**DIRECTIONS**
From the records below, please repeat exactly the line that has "Within ML-r2SCAN with HSE06 band edges, NbPd3", the line that has "Within ML-r2SCAN with HSE06 band edges, MgB2", and every line between them, and nothing else.

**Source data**
-- Opening Marker --

amorphous Si65Ba35 oxynitride with 34% N by ML-r2SCAN meta-GGA (remark: a learned potential made the glass) -> static dielectric constant 10.4
monoclinic Ta2NiSe(100) slab (P2_1/m, No. 11) by an ML model of the study of adsorption in HSE06+D4 (starting from r²SCAN's structures) -> adsorption energy of H by HSE06+D4 -0.70 eV
monoclinic BiZnO2Cl(021) slab (C2/c, No. 15) by ML-r²SCAN+D4 -> ionization energy 6.54 eV
Zn0.4375Mg0.5625Se0.4375Te0.5625/GaAs heterojunction on a (001) In0.1875Al0.8125As substrate by ML-HSE06 + spin-orbit coupling (remark: this method failed a lab check) -> hole barrier from the first layer into the second -0.55 eV
orthorhombic Sn2SiS4 (Pnma, No. 62) by ML-r2SCAN meta-GGA -> static dielectric constant 26.6
tetragonal CdZnSnTe4 (I-4, No. 82) by ML-r²SCAN+rVV10 -> mean lattice thermal conductivity with one isotope of each element at 300 K by the Boltzmann equation in r2SCAN 3.04 W/(m K)
face-centered cubic palladium, isolated Ga solute atom by ML-r2SCAN meta-GGA -> heat of solution from its element -2.02 eV
orthorhombic Li2BeSe2 (Ibam, No. 72) by ML-HSE06 hybrid DFT -> predicted band gap 3.99 eV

Output of a DFT surrogate (not first-principles results):

Compound  Symmetry  Functional  R(633 nm) [%]
Os₂Ni₂ZrHf  #229  ML-r2SCAN meta-GGA  56.7
ZrB2C  P63/mmc  ML-r2SCAN meta-GGA  45.6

Learned estimates of DFT results for materials that may not exist.

[ML-HSE] Zn2SnGeN4 in Pmn2_1, no. 31, zinc antisite on the tin site (remark: further charges may be stable): transition level above valence band (0/-1) = 0.35 eV
[ML-r²SCAN with HSE06 band edges] Na8N2Po in I4_1md, no. 109, nitrogen antisite on the polonium site (remark: further charges may be stable): transition level above valence band (0/-1) = 1.17 eV
[ML-HSE] Rb2Cr3PAu2O12 in I-42d, P on Rb's site (remark: further charges may be stable): transition level above valence band (0/-1) = 1.79 eV
[ML-r²SCAN with HSE06 band edges] Ca2SnSiAs4 in I-4, no. 82, titanium-on-silicon substitution (remark: further charges may be stable): transition level above valence band (0/-1) = 1.32 eV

A fitted model's guesses (not calculations).

compound	symmetry	functional	m_e* along c [m_e]
monoclinic LaVN3	C2/m, No. 12	ML-r2SCAN	1.4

# Learned estimates of DFT results for real and hypothetical materials (not first-principles results)

When monolayer ZrNCl on IrTe2 is calculated with ML-r²SCAN+rVV10, the unrelaxed interfacial cleavage energy is 0.22 J m⁻².
When monoclinic Sc2Bi4O9 [C2] is calculated with ML-DFT-HSE06, the predicted VBM–CBM gap is 3.10 eV.
When hexagonal PdTi4N3 [P6_3/mmc] is calculated with ML-DFT-r2SCAN, the bare plasma frequency ωpl is 3.52 eV.
When trigonal Ac5In2SnTe8 [P3m1] is calculated with ML-r²SCAN+rVV10, the predicted VBM–CBM gap is 0.00 eV.
We ran ML-DFT-r2SCAN on a-SiO2/(Pm,Ga)Ox/a-HfO2 (Pm:Ga = 75:25 in the interlayer) (remark: a learned potential made the glass; this method failed a lab check; the HfO2 is largely crystalline) and found that its ΔVT is -0.436 V.
We ran ML-DFT-HSE06 on Sc on Y's site in RbY3F10 [Fm-3m] (remark: further charges may be stable) and found that its (+/0) charge transition level above the VBM is 1.71 eV.
When cubic Na4Co3Ge3O12Cl [P-43n] (300 K) is calculated with ML-DFT-r2SCAN, the κL (isotopically pure) is 3.3 W/(m·K).
When CsHfVFe3 [P21/m] is calculated with ML-DFT-r2SCAN, the shear modulus is 18.7 GPa.
We ran ML-r²SCAN with HSE06 band edges on PtSb/SiGe(100) (remark: this method failed a lab check) and found that its Ec − EF at the interface is 0.84 eV.
We ran ML-r²SCAN with HSE06 band edges on N on Te's site in Zn2MoO4(TeO3) [P21] (remark: further charges may be stable) and found that its (0/-) charge transition level above the VBM is 2.06 eV.
We ran ML-r²SCAN+rVV10 with HSE06 band edges on P63/mmc CaIn2P2(0001) on R-3m Bi2GeTe4(0001) and found that its Ev(CaIn2P2) - Ev(Bi2GeTe4) is 0.68 eV.
We ran ML-r²SCAN+rVV10 on a-As–Sb–Se (26 at.% As, 9 at.% Sb and 65 at.% Se) (remark: a learned potential made the glass) and found that its elastic modulus (E) is 15.4 GPa.
We ran ML-DFT-r2SCAN on the (2 1 0) surface plane of tetragonal Ni3Te5 [P4_2/n] and found that its work function Φ is 4.74 eV.
We ran ML-RPBE on the (0 1 0) surface plane of orthorhombic NbOsTe4 [Pmn2_1] and found that its work function Φ is 4.67 eV.
When the point defect Al_Ti in triclinic Cs2TiP4O13 [P-1] is calculated with ML-DFT-HSE06 (remark: further charges may be stable), the (0/-) charge transition level above the VBM is 1.12 eV.
We ran ML-DFT-r2SCAN on the (0 1 0) surface plane of monoclinic Ga15CrSi16O48 [Cm] and found that its ionization energy is 4.78 eV.
When the (1 0 0) surface plane of triclinic AuSeO3 [P-1] (from the bulk band edges) is calculated with ML-r²SCAN+rVV10, the ionization energy is 6.16 eV.
When a-Al-B-O-N (cation ratio Al:B = 85:15, N/(N+O) = 0.46) is calculated with ML-DFT-r2SCAN (remark: a learned potential made the glass), the static dielectric constant is 8.8.
We ran ML-r²SCAN+rVV10 with HSE06 band edges on Fm-3m TaC(100) on P212121 BaGeO3(001) (remark: this method failed a lab check) and found that its Ec − EF at the interface is 0.38 eV.
When tetragonal ZnF2(110) on a rhombohedral KLaO2(10-14) substrate is calculated with ML-r²SCAN+rVV10 (remark: this method failed a lab check), the interfacial work of separation is 0.76 J m⁻².
We ran ML-DFT-r2SCAN on trigonal CsBa2(N3)5 [P3_112] (temperature: 300) and found that its mean κ_lat at 300 K with no phonon–isotope scattering (r2SCAN phonon BTE) is 0.73 W/(m·K).
We ran ML-r²SCAN with HSE06 band edges on N on O's site in ZrSnO4 [Pca21] (in the growth that favours it most) (remark: further charges may be stable) and found that its E_form (EF at midgap) is 2.83 eV.
We ran ML-DFT-r2SCAN on the (11-1) surface of In9Ge2ZnBiAs5 [Cm] and found that its surface energy per unit area is 0.47 J m⁻².
When Ti3NbVO11 [P21/m] is calculated with ML-r²SCAN+rVV10, the electron effective mass is 1.85 m₀.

Within ML-r2SCAN with HSE06 band edges, Zr₅Ge₃ on top of boron arsenide (110) (remark: this method failed a lab check) is found to have an n-type SBH of 1.35 eV.
CaAg on top of germanium(110) was studied in ML-r2SCAN with HSE06 band edges (remark: this method failed a lab check), where its n-type SBH equals 0.56 eV.
Within ML-r2SCAN with HSE06 band edges, VZn3 on 3C-SiC(001) (remark: this method failed a lab check) is found to have an n-type SBH of 0.42 eV.
Within ML-r2SCAN with HSE06 band edges, ScRe₂ on top of β-Ga₂O₃(100) (remark: this method failed a lab check) is found to have an n-type SBH of 0.16 eV.
Within ML-r2SCAN with HSE06 band edges, VCoSi on top of zinc sulfide (001) (remark: this method failed a lab check) is found to have an n-type SBH of 1.32 eV.
MoP on GaN(000-1) was studied in ML-r2SCAN with HSE06 band edges (remark: this method failed a lab check), where its n-type SBH equals -0.13 eV.
Within ML-r2SCAN with HSE06 band edges, RhGa on H-terminated diamond(111) (remark: this method failed a lab check) is found to have an n-type SBH of 4.76 eV.
Within ML-r2SCAN with HSE06 band edges, NbPd3 on InGaP2(110) (remark: this method failed a lab check) is found to have an n-type SBH of 0.82 eV.
Within ML-r2SCAN with HSE06 band edges, MgB2 on InAlP2(001) (remark: this method failed a lab check) is found to have an n-type SBH of 0.82 eV.
Within ML-r2SCAN with HSE06 band edges, rhodium ditelluride on top of silicon(100) (remark: this method failed a lab check) is found to have an n-type SBH of 0.55 eV.
Within ML-r2SCAN with HSE06 band edges, Pd₂Ge on top of c-BN(110) (remark: this method failed a lab check) is found to have an n-type SBH of 2.61 eV.
Within ML-r2SCAN with HSE06 band edges, scandium phosphide on top of AlGaSb₂(110) (remark: this method failed a lab check) is found to have an n-type SBH of 0.50 eV.
Within ML-r2SCAN with HSE06 band edges, SrVO₃ on top of 6H-SiC(0001̄) (remark: this method failed a lab check) is found to have an n-type SBH of 2.33 eV.
Sc3In on ZnTe(110) was studied in ML-r2SCAN with HSE06 band edges (remark: this method failed a lab check), where its n-type SBH equals 0.72 eV.
iron on top of 6H-SiC(0001) was studied in ML-r2SCAN with HSE06 band edges (remark: this method failed a lab check), where its n-type SBH equals 1.11 eV.
Within ML-r2SCAN with HSE06 band edges, ZrRu on top of silicon(110) (remark: this method failed a lab check) is found to have an n-type SBH of 0.37 eV.
NiB on α-Ga2O3(11-20) was studied in ML-r2SCAN with HSE06 band edges (remark: this method failed a lab check), where its n-type SBH equals 0.53 eV.
dinickel boride on top of AlGaAs₂(110) was studied in ML-r2SCAN with HSE06 band edges (remark: this method failed a lab check), where its n-type SBH equals 0.82 eV.
Within ML-r2SCAN with HSE06 band edges, titanium monoboride on top of silicon(100), with segregated Ag (remark: this method failed a lab check) is found to have an n-type SBH of 0.39 eV.
zirconium trialuminide on top of InAlAs₂(001) was studied in ML-r2SCAN with HSE06 band edges (remark: this method failed a lab check), where its n-type SBH equals 0.40 eV.
Within ML-r2SCAN with HSE06 band edges, dirhodium phosphide on top of β-Ga₂O₃(100) (remark: this method failed a lab check) is found to have an n-type SBH of 0.84 eV.
Within ML-r2SCAN with HSE06 band edges, lanthanum monogermanide on top of Ga₂AsSb(001) (remark: this method failed a lab check) is found to have an n-type SBH of -0.16 eV.
Ti₃Sb on top of germanium(111) was studied in ML-r2SCAN with HSE06 band edges (remark: this method failed a lab check), where its n-type SBH equals 0.49 eV.
Within ML-r2SCAN with HSE06 band edges, Mo3Ge on c-BN(001) (remark: this method failed a lab check) is found to have an n-type SBH of 3.41 eV.
Within ML-r2SCAN with HSE06 band edges, Yb₃Si₅ on top of aluminum nitride (101̄0) (remark: this method failed a lab check) is found to have an n-type SBH of 2.46 eV.
TaSi2 on AlGaN2(000-1) was studied in ML-r2SCAN with HSE06 band edges (remark: this method failed a lab check), where its n-type SBH equals 0.83 eV.
Within ML-r2SCAN with HSE06 band edges, Pt₂Ga₃ on top of gallium arsenide (100) (remark: this method failed a lab check) is found to have an n-type SBH of 0.74 eV.
V₃Sb on top of zinc oxide (0001) was studied in ML-r2SCAN with HSE06 band edges (remark: this method failed a lab check), where its n-type SBH equals -0.76 eV.
Within ML-r2SCAN with HSE06 band edges, Sc₅Si₃ on top of 3C-SiC(100) (remark: this method failed a lab check) is found to have an n-type SBH of 0.25 eV.
dinickel silicide on top of diamond(110) was studied in ML-r2SCAN with HSE06 band edges (remark: this method failed a lab check), where its n-type SBH equals 4.38 eV.
PdSn₄ on top of 4H-SiC(0001̄) was studied in ML-r2SCAN with HSE06 band edges (remark: this method failed a lab check), where its n-type SBH equals 2.43 eV.
VNi₃ on top of silicon(100), with segregated Pt was studied in ML-r2SCAN with HSE06 band edges (remark: this method failed a lab check), where its n-type SBH equals 0.70 eV.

| crystal | space group | case | functional | remark | result |
|---|---|---|---|---|---|
| Ga4TiO8 | C2/m | Lu on Ti's site, in the growth that favours it most | ML-r2SCAN with HSE06 band edges | further charges may be stable | formation energy for E_F in the middle of the band gap 1.63 eV |
| Bi2Se2S | Pnma | N on Se's site, in the growth that favours it most | ML-r2SCAN+rVV10 with HSE06 band edges | further charges may be stable | formation energy for E_F in the middle of the band gap 2.87 eV |
| zinc(II) oxide | P6₃mc | interstitial hydrogen (Hᵢ) | an ML model of the study of a defect (r2SCAN, against HSE06's band edges) | further charges may be stable | ΔE_f of the defect at midgap under optimal growth conditions for its formation 0.61 eV |
| CaMg₂P₂ | P3̄m1 | magnesium vacancy defect (Vac_Mg), under the most favorable growth conditions for the defect | ML-r2SCAN+rVV10 with HSE06 band edges | further charges may be stable | formation energy for E_F in the middle of the band gap 1.51 eV |
| iron monosilicide | P2₁3 | interstitial hydrogen (Hᵢ) | an ML model of the study of a defect (r2SCAN, against HSE06's band edges) | further charges may be stable | ΔE_f of the defect at midgap under optimal growth conditions for its formation 1.66 eV |
| AlF3 | Cmcm | O on F's site, in the growth that favours it most | ML-r2SCAN with HSE06 band edges | further charges may be stable | formation energy for E_F in the middle of the band gap 1.82 eV |
| germanium | Cmcm | substitutional arsenic (As_Ge), under the most favorable growth conditions for the defect | ML-r2SCAN with HSE06 band edges | further charges may be stable | formation energy for E_F in the middle of the band gap 0.46 eV |
| lutetium orthotantalate | P2/c | interstitial sodium (Naᵢ), under the most favorable growth conditions for the defect | ML-r2SCAN with HSE06 band edges | further charges may be stable | formation energy for E_F in the middle of the band gap 1.28 eV |
| Ca2AgSbSe4 | P2/m | Sm on Ag's site | an ML model of the study of a defect (r2SCAN+rVV10, against HSE06's band edges, with one trapped carrier's self-interaction removed) | further charges may be stable | ΔE_f of the defect at midgap under optimal growth conditions for its formation 0.80 eV |
| ordered ZnAs₀.₅P₀.₅ | P2₁2₁2₁ | arsenic antisite on the phosphorus site (As_P), under the most favorable growth conditions for the defect | ML-r2SCAN+rVV10 with HSE06 band edges | further charges may be stable | formation energy for E_F in the middle of the band gap 0.02 eV |
| MgSn₂O₅ | Cmcm | carbon-on-tin substitution (C_Sn), under the most favorable growth conditions for the defect | ML-r2SCAN with HSE06 band edges | further charges may be stable | formation energy for E_F in the middle of the band gap 2.17 eV |
| HgCd₂Te₂S | C222₁ | mercury vacancy defect (Vac_Hg), under the most favorable growth conditions for the defect | ML-r2SCAN+rVV10 with HSE06 band edges | further charges may be stable | formation energy for E_F in the middle of the band gap 1.38 eV |
| Zn₃TiO₅ | Pc | zinc antisite on the titanium site (Zn_Ti), under the most favorable growth conditions for the defect | ML-r2SCAN with HSE06 band edges | further charges may be stable | formation energy for E_F in the middle of the band gap 1.34 eV |
| BaSb2O6 | P-31m | C on Sb's site, in the growth that favours it most | ML-r2SCAN with HSE06 band edges | further charges may be stable | formation energy for E_F in the middle of the band gap 3.40 eV |
| Ca₂YAgHg₂O₆ | P2₁/m | lithium-on-mercury substitution (Li_Hg) | an ML model of the study of a defect (r2SCAN, against HSE06's band edges) | further charges may be stable | ΔE_f of the defect at midgap under optimal growth conditions for its formation 0.73 eV |
| Mg₃Se₂S | Cc | manganese-on-magnesium substitution (Mn_Mg) | an ML model of the study of a defect (r2SCAN+rVV10, against HSE06's band edges) | further charges may be stable | ΔE_f of the defect at midgap under optimal growth conditions for its formation -0.02 eV |
| Be₂GeON₂ | P4̄m2 | chlorine-on-oxygen substitution (Cl_O), under the most favorable growth conditions for the defect | ML-r2SCAN with HSE06 band edges | further charges may be stable | formation energy for E_F in the middle of the band gap 3.86 eV |
| In3AlAs4 | P-43m | Ag on In's site | an ML model of the study of a defect (r2SCAN+rVV10, against HSE06's band edges) | further charges may be stable | ΔE_f of the defect at midgap under optimal growth conditions for its formation 1.56 eV |
| BiYTe₃ | P2₁/m | strontium-on-yttrium substitution (Sr_Y), under the most favorable growth conditions for the defect | ML-r2SCAN+rVV10 with HSE06 band edges | further charges may be stable | formation energy for E_F in the middle of the band gap 0.28 eV |
| CaSc₂S₄ | Pnma | lithium-on-calcium substitution (Li_Ca), under the most favorable growth conditions for the defect | ML-r2SCAN with HSE06 band edges | further charges may be stable | formation energy for E_F in the middle of the band gap 0.28 eV |
| Ag2BeSnS4 | I-42m, no. 121 | substitutional holmium on the silver site, Δμ at the growth limit of lowest defect ΔHf | ML-r2SCAN+rVV10 with HSE06 band edges | further charges may be stable | formation energy for E_F in the middle of the band gap 2.17 eV |
| Tl₂SnF₆ | P3̄m1 | tin antisite on the thallium site (Sn_Tl), under the most favorable growth conditions for the defect | ML-r2SCAN with HSE06 band edges | further charges may be stable | formation energy for E_F in the middle of the band gap 0.43 eV |
| K₃La₃ZrS₈ | R3̄m | chlorine-on-lanthanum substitution (Cl_La), under the most favorable growth conditions for the defect | ML-r2SCAN with HSE06 band edges | further charges may be stable | formation energy for E_F in the middle of the band gap 2.07 eV |
| CsErCdTe3 | Cmcm | Te vacancy, in the growth that favours it most | ML-r2SCAN+rVV10 with HSE06 band edges | further charges may be stable | formation energy for E_F in the middle of the band gap 1.40 eV |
Output of a DFT surrogate for known or invented materials:

Task: estimate the ML-HSE result for the C$_\text{O}$ defect in orthorhombic Ga$_{2}$GeO$_{5}$ (Cmcm) (remark: further charges may be stable).
Answer: (+/0) charge transition level above the VBM 2.85 eV

Task: estimate the ML-r2SCAN+rVV10 with HSE06 band edges result for the Hf(0001)/NaF(110) interface.
Answer: electron injection barrier 1.72 eV

Q: What does ML-r2SCAN+rVV10 give for the (110) cubic Zn$_{15}$SnS$_{16}$ surface (I$\bar{4}$3m) (from the bulk band edges)?
A: The ionisation energy is 5.40 eV.

Task: estimate the ML-r²SCAN result for a film of Ta$_{2}$Co on AlN(000$\bar{1}$).
Answer: interfacial energy σ 2.68 J m⁻²

Q: What does ML-GGA-PBEsol give for the (310) tetragonal Bi$_{4}$InNpS$_{4}$ surface (I4/m)?
A: The surface energy γ is 0.30 J m⁻².

Q: What does ML-r²SCAN give for rhombohedral Ra$_{2}$SrWO$_{6}$ (R$\bar{3}$)?
A: The average lattice thermal conductivity κ$_{L}$ at room temperature without isotope scattering (Boltzmann transport equation, r2SCAN) is 1.03 W/mK.

Task: estimate the ML-r2SCAN+U result for trigonal CaMn(CO$_{3}$)$_{2}$ (P$\bar{3}$) (remark: without LO-TO splitting).
Answer: highest-frequency Γ mode without LO–TO splitting 1433 1/cm

Q: What does ML-r2SCAN with HSE06 band edges give for Si on Ga's site in BaGa2GeN4 (I-42m) (in the growth that favours it most) (remark: further charges may be stable)?
A: The ΔH$_{f}$ (E$_{F}$ = E$_{VBM}$ + E$_{g}$/2) is 0.44 eV.

Task: estimate the ML-HSE result for the Cl$_\text{O}$ defect in monoclinic Mg$_{5}$CdO$_{6}$ (C2/m) (remark: further charges may be stable).
Answer: (+/0) charge transition level above the VBM 4.60 eV

Q: What does ML-r2SCAN+U give for rhombohedral Na$_{6}$MgBaFe$_{4}$(PO$_{4}$)$_{6}$ (R$\bar{3}$)?
A: The E$_{form}$ is -2.48 eV per atom.

Task: estimate the ML-HSE result for rhombohedral SrCaAs$_{15}$P$_{15}$ (R$\bar{3}$m).
Answer: predicted band gap 0.71 eV

Task: estimate the ML-r²SCAN result for P-doped Ti at 600 K.
Answer: free energy of grain boundary segregation -0.67 eV

Q: What does ML-r²SCAN give for LiSc(TiO3)2 (R-3)?
A: The average electron effective mass is 4.4 m₀.

Task: estimate the ML-r2SCAN and HSE06 result for SrAg2RuF8 (P2/m).
Answer: electronic dielectric constant 2.74

Q: What does ML-r2SCAN+rVV10 give for trigonal TlMgSbI$_{6}$ (P312)?
A: The E$_{form}$ is -0.71 eV per atom.

Task: estimate the ML-r2SCAN+rVV10 with HSE06 band edges result for the Au(001)/SrHfO$_{3}$(001) interface.
Answer: electron injection barrier 2.77 eV

Task: estimate the ML-r2SCAN+rVV10 result for the (11-20) surface of CdAl4P4S (R3m).
Answer: surface energy γ 1.01 J m⁻²

Q: What does ML-r2SCAN+rVV10 with HSE06 band edges give for the Tl(0001)/LaOBr(001) interface?
A: The electron injection barrier is 1.00 eV.

Q: What does ML-r2SCAN+rVV10 with HSE06 band edges give for Al$_{2}$Ge$_{2}$O$_{7}$(100) [C2/c] contacted by In(110) [I4/mmm] (remark: this method failed a lab check)?
A: The electron injection barrier is 1.64 eV.

Task: estimate the ML-r2SCAN+rVV10 result for hafnium aluminum silicon oxynitride glass (Al/(Hf+Al+Si) = 0.22, Si/(Hf+Al+Si) = 0.15, N/(N+O) = 0.5) (remark: a learned potential made the glass).
Answer: Young's modulus 165 GPa

Task: estimate the ML-r2SCAN+rVV10 result for single-layer SnSe supported on Ga(010).
Answer: energy per unit area to separate the interface into unrelaxed slabs 1.05 J m⁻²

Q: What does ML-r²SCAN give for triclinic KY(SO$_{4}$)$_{2}$ (P$\bar{1}$) (evaluated at temperature T = 300 K)?
A: The lattice thermal conductivity κ$_{pure}$ of isotopically pure material is 1.35 W/mK.

Q: What does ML-r²SCAN give for CaMg12 (I4/mmm)?
A: The predicted band gap is 0.00 eV.

Q: What does ML-r²SCAN give for the (001) orthorhombic RaTh$_{2}$Si$_{7}$N$_{12}$O surface (Pma2)?
A: The ionisation energy is 4.05 eV.

Task: estimate the ML-r²SCAN result for the (110) surface of TaRhCu (Imm2).
Answer: WF 4.71 eV

Q: What does ML-r2SCAN+rVV10 give for triclinic TaTiBi$_{4}$ (P$\bar{1}$)?
A: The predicted band gap is 0.00 eV.

Task: estimate the ML-r²SCAN result for Li5Ga2Al3O10 (R-3m) (remark: without LO-TO splitting).
Answer: highest-frequency Γ mode without LO–TO splitting 777 1/cm

Q: What does ML-r²SCAN give for a crystalline Mo$_{3}$WC$_{4}$ gate electrode on a-Al$_{2}$O$_{3}$, with 7 O/nm² at the interface (remark: a learned potential made the glass; this method failed a lab check)?
A: The WF_eff is 4.93 eV.

Task: estimate the ML-r²SCAN result for the (112) surface of Cu15AgGa4 (P4/mmm).
Answer: surface energy γ 1.36 J m⁻²

Task: estimate the ML-HSE result for the (100) monoclinic CuV$_{2}$O$_{6}$ surface (C2/m) (from the bulk band edges).
Answer: ionisation energy 8.84 eV

Task: estimate the ML-r2SCAN+rVV10 result for Cmcm CaAg(001) on R-3m Ba3As2O8(01-12) (remark: this method failed a lab check).
Answer: work of separation W$_{sep}$ 0.82 J m⁻²

Q: What does ML-r2SCAN+rVV10 give for a film of Sb$_{2}$S$_{3}$(100) [Pnma] on CoPt(001) [P4/mmm] (remark: this method failed a lab check)?
A: The work of separation W$_{sep}$ is 2.24 J m⁻².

-- Closing Marker --

**RESPONSE BELOW**
Within ML-r2SCAN with HSE06 band edges, NbPd3 on InGaP2(110) (remark: this method failed a lab check) is found to have an n-type SBH of 0.82 eV.
Within ML-r2SCAN with HSE06 band edges, MgB2 on InAlP2(001) (remark: this method failed a lab check) is found to have an n-type SBH of 0.82 eV.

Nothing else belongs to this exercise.